- [Activity]: Please repeat, from the entries that follow, the lines from the one containing "Hf 1.393 8.295 4.107" through the one containing "Hf 5.937 10.189 6.345" exactly, adding nothing.

- [Material for this exercise]:
_ _ _ _ _
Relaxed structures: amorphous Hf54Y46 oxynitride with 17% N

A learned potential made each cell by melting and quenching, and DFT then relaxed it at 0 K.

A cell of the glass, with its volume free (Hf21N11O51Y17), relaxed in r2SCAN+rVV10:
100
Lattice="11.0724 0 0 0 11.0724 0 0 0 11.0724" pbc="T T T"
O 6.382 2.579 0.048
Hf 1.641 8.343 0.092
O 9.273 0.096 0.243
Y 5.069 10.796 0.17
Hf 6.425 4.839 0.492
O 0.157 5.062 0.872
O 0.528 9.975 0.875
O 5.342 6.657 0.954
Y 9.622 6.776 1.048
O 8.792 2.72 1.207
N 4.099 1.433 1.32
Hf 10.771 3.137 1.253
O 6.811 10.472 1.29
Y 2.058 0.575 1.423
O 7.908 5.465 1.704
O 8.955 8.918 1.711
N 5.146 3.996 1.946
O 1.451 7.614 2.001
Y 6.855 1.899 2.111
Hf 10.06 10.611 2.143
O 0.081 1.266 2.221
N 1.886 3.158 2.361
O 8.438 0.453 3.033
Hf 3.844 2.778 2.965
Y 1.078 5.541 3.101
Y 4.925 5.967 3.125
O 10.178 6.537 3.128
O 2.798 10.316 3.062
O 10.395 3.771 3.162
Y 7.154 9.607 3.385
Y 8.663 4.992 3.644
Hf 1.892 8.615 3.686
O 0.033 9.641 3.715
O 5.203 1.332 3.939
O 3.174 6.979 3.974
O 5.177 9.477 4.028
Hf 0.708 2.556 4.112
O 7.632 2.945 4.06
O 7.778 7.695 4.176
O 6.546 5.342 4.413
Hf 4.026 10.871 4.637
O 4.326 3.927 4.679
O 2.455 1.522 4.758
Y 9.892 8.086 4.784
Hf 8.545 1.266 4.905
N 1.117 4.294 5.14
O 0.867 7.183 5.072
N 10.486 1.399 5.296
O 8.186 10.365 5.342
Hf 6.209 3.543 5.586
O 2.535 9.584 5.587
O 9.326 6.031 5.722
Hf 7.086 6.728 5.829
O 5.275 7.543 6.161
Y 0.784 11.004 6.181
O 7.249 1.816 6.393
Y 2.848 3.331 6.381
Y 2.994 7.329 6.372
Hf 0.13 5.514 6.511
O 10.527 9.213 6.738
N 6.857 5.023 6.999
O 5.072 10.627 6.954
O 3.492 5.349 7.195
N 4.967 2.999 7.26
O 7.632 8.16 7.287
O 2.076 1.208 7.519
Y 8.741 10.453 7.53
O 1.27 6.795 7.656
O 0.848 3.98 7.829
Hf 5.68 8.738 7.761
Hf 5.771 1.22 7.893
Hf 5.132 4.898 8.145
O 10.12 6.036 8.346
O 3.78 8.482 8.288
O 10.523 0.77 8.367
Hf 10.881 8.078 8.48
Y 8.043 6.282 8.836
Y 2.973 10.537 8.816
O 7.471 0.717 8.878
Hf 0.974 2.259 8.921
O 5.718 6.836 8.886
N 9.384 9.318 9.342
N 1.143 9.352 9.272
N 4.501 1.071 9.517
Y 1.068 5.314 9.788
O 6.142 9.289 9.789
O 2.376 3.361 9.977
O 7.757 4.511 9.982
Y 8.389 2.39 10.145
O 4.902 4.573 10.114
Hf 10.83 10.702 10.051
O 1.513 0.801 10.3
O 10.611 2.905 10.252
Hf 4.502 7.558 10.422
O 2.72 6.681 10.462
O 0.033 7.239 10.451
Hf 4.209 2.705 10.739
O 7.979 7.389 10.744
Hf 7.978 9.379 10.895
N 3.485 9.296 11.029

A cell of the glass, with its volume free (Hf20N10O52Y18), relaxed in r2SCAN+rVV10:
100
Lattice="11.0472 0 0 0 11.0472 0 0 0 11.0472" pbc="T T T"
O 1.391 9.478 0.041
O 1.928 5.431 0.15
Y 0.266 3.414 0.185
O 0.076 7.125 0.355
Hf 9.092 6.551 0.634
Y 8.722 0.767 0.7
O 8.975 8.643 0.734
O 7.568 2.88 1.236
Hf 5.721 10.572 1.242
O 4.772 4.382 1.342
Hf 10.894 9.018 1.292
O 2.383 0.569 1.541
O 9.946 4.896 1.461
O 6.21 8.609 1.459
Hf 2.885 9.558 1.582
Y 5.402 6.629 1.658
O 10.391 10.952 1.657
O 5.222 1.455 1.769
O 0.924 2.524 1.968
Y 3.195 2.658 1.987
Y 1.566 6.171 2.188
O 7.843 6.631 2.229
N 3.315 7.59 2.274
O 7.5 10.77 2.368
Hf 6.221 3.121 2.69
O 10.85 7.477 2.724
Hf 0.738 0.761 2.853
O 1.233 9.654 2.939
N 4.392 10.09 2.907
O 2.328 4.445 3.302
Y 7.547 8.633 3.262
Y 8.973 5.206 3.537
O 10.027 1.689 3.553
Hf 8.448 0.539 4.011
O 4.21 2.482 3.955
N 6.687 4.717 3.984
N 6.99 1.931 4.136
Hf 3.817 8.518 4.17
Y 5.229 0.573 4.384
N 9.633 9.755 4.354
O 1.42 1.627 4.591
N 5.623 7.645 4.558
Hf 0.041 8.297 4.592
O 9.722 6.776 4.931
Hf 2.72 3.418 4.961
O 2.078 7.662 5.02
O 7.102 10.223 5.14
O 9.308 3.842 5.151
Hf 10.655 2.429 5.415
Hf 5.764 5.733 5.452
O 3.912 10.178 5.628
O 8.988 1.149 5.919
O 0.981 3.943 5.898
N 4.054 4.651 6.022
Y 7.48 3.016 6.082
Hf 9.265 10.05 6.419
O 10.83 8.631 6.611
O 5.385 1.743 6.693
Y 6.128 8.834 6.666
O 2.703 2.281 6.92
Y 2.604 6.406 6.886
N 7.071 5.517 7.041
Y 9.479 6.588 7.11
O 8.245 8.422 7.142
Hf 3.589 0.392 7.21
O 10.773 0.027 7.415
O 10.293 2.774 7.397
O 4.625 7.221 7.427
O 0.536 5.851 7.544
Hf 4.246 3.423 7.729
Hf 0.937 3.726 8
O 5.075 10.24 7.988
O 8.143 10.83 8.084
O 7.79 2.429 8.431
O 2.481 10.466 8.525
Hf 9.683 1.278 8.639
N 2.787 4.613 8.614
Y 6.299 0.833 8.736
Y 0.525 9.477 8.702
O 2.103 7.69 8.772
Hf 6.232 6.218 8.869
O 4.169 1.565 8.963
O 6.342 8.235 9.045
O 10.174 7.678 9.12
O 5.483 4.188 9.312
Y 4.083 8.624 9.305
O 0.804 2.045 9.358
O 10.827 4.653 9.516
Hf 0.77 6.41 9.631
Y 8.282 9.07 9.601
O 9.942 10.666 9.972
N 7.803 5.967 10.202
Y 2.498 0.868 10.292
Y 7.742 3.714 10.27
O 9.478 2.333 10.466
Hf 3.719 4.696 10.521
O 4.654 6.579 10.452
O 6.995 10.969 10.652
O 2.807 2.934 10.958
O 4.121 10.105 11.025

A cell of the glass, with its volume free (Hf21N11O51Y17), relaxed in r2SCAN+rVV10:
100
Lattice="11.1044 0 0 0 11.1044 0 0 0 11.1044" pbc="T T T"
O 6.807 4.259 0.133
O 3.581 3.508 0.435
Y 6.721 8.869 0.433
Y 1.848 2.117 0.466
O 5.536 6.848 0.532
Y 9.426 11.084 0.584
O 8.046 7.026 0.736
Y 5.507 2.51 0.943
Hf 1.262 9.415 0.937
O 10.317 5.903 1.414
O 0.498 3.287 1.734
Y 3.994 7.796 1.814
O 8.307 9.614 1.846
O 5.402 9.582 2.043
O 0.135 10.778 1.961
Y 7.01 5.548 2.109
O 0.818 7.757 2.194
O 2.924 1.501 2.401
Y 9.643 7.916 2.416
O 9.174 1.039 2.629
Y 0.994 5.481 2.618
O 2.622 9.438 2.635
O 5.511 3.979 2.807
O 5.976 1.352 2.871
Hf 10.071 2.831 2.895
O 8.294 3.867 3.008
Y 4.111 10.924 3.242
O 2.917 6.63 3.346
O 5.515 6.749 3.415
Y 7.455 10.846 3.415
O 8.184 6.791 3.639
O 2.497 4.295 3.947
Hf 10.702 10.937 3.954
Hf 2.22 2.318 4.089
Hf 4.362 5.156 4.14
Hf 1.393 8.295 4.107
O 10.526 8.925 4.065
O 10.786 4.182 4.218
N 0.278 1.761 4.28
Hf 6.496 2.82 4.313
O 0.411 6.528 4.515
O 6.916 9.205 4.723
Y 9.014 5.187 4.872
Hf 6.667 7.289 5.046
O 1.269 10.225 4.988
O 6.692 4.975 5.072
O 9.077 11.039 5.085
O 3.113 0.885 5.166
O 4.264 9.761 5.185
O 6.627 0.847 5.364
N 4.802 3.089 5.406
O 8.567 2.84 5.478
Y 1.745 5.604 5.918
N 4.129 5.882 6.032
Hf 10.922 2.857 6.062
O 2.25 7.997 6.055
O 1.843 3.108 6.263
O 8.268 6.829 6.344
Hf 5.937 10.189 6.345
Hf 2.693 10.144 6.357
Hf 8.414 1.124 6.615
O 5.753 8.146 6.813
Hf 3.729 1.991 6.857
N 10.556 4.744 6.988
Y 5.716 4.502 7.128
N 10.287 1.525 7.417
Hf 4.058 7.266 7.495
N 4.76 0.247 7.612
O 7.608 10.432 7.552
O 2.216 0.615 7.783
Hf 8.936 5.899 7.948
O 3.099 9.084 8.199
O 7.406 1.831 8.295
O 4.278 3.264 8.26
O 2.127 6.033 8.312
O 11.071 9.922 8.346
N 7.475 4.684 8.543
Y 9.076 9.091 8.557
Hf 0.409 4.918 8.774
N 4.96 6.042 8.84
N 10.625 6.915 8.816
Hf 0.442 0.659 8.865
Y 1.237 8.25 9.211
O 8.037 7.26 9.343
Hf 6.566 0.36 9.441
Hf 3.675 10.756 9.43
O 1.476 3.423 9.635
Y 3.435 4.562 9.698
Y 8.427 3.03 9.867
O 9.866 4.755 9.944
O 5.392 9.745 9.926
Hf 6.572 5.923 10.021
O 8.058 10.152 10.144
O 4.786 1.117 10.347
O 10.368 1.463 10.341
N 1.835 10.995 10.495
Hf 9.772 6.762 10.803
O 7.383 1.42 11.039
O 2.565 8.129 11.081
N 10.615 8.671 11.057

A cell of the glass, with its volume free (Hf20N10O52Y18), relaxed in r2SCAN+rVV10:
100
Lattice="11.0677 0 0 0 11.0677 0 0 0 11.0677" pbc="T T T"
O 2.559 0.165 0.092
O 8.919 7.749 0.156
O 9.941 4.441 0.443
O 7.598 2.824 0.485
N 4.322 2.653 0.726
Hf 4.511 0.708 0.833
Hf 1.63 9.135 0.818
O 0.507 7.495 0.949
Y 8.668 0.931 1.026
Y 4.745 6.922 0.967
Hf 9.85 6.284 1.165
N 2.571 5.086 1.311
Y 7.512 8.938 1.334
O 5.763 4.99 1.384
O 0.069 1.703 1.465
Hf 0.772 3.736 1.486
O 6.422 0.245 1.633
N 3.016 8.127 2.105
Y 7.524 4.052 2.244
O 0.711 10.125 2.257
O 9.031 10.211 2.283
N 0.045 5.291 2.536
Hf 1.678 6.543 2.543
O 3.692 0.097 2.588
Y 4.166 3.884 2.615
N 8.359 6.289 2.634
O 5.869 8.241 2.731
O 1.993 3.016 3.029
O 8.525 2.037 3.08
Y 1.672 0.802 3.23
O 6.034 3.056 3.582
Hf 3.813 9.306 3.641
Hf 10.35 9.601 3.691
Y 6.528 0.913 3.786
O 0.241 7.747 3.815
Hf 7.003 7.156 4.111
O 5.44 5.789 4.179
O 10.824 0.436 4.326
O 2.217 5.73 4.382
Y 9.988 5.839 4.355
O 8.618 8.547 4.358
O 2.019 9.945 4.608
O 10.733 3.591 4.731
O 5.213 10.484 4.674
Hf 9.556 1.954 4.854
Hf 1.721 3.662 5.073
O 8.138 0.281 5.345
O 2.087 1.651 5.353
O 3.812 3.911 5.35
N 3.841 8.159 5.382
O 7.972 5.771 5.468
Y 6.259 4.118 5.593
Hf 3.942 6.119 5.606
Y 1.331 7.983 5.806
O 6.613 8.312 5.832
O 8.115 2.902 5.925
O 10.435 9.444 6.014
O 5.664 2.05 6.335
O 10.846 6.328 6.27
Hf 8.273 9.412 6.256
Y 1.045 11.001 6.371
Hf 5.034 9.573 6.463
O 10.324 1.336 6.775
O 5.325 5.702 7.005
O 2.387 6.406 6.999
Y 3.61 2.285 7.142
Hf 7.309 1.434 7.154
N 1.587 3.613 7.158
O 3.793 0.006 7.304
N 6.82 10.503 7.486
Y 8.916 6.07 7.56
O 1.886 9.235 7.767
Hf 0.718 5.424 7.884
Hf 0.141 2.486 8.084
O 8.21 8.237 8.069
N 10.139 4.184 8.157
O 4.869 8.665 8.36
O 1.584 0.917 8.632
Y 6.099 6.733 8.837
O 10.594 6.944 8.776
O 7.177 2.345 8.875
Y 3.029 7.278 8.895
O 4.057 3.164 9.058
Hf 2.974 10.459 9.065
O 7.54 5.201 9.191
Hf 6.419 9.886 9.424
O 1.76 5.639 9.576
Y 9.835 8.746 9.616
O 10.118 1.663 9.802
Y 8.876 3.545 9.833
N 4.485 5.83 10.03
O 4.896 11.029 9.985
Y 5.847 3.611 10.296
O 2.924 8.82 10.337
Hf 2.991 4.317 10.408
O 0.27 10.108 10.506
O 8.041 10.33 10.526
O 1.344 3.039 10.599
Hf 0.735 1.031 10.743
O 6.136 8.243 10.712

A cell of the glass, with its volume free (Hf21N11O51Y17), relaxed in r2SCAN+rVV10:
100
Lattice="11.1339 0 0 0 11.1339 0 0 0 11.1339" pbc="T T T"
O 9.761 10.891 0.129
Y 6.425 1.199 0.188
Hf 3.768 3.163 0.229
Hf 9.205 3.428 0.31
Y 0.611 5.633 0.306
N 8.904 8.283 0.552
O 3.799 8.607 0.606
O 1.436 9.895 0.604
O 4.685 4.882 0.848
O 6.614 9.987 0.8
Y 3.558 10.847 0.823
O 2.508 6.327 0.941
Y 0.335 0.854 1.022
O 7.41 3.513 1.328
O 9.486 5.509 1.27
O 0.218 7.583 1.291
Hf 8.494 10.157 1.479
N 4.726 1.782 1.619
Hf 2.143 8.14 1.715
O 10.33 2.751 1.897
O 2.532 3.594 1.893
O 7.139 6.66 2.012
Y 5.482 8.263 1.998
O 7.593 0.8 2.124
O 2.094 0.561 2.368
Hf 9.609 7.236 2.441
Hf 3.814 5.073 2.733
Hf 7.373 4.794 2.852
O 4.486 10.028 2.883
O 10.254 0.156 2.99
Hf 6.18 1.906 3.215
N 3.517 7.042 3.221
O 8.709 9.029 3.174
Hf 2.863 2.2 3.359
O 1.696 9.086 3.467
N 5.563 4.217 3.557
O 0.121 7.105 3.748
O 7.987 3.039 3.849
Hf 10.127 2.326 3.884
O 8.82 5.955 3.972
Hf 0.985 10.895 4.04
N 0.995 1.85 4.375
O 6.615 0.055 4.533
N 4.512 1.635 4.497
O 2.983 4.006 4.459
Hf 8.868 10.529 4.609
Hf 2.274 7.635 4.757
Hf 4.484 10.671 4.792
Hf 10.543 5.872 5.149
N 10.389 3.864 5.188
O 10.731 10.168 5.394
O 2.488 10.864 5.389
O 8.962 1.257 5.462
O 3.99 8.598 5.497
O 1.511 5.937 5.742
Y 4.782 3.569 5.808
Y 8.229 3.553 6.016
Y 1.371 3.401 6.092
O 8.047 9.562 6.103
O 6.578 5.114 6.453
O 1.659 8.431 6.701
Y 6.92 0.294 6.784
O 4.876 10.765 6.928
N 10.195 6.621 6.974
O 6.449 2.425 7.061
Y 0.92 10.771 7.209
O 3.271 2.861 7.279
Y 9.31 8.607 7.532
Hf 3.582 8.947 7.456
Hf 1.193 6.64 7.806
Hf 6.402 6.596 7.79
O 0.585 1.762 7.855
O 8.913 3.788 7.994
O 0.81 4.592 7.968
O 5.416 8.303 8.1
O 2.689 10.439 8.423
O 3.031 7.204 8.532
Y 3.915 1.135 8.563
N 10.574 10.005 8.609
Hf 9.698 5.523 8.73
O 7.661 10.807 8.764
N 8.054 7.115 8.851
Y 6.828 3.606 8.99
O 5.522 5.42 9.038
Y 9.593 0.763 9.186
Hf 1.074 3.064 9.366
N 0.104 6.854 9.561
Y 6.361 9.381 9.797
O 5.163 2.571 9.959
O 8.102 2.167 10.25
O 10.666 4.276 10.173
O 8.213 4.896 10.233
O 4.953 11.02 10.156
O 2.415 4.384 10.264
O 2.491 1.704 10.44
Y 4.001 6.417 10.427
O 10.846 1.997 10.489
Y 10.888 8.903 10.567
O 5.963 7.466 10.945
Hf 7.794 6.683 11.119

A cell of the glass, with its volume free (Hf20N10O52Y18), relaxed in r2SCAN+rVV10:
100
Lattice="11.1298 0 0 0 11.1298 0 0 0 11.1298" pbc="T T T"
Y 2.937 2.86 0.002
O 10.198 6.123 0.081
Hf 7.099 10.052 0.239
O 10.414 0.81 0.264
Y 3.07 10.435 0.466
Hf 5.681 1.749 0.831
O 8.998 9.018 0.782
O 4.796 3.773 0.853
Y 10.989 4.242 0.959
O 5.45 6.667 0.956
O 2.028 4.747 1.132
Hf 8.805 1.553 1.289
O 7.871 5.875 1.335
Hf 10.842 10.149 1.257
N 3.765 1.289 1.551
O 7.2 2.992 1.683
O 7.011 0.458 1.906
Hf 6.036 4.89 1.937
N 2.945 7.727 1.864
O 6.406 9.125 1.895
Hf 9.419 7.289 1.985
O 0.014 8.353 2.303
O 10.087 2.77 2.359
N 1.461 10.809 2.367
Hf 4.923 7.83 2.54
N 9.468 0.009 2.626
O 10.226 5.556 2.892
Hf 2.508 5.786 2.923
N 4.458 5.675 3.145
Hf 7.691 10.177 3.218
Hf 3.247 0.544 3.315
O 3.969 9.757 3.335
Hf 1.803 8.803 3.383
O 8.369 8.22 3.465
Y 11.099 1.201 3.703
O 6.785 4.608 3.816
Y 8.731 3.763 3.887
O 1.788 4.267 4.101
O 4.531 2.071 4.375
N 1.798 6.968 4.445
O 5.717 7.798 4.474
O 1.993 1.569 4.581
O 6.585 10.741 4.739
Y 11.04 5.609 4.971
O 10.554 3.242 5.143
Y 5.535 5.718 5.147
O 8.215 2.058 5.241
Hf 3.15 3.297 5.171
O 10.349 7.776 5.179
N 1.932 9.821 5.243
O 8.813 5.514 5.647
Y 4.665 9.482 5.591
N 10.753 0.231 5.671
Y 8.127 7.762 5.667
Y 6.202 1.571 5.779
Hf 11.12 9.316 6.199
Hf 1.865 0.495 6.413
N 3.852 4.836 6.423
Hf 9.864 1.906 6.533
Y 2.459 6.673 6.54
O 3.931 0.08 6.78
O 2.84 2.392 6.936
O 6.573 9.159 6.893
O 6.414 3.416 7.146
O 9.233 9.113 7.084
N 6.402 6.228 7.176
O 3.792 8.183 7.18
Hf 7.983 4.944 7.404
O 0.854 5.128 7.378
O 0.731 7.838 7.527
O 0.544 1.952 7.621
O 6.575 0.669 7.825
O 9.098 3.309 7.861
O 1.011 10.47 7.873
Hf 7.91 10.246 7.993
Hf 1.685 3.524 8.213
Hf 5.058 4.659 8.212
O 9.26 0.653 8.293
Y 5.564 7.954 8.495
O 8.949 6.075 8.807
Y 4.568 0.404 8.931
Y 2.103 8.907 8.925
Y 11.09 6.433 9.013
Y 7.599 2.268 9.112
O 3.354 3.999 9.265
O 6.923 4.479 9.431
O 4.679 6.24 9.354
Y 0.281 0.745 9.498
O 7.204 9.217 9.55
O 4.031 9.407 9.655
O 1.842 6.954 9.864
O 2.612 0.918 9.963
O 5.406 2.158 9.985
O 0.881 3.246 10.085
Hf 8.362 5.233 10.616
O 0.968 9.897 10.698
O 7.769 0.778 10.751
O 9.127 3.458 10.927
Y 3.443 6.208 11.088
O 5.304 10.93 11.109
_ _ _ _ _
- [Result below]:
Hf 1.393 8.295 4.107
O 10.526 8.925 4.065
O 10.786 4.182 4.218
N 0.278 1.761 4.28
Hf 6.496 2.82 4.313
O 0.411 6.528 4.515
O 6.916 9.205 4.723
Y 9.014 5.187 4.872
Hf 6.667 7.289 5.046
O 1.269 10.225 4.988
O 6.692 4.975 5.072
O 9.077 11.039 5.085
O 3.113 0.885 5.166
O 4.264 9.761 5.185
O 6.627 0.847 5.364
N 4.802 3.089 5.406
O 8.567 2.84 5.478
Y 1.745 5.604 5.918
N 4.129 5.882 6.032
Hf 10.922 2.857 6.062
O 2.25 7.997 6.055
O 1.843 3.108 6.263
O 8.268 6.829 6.344
Hf 5.937 10.189 6.345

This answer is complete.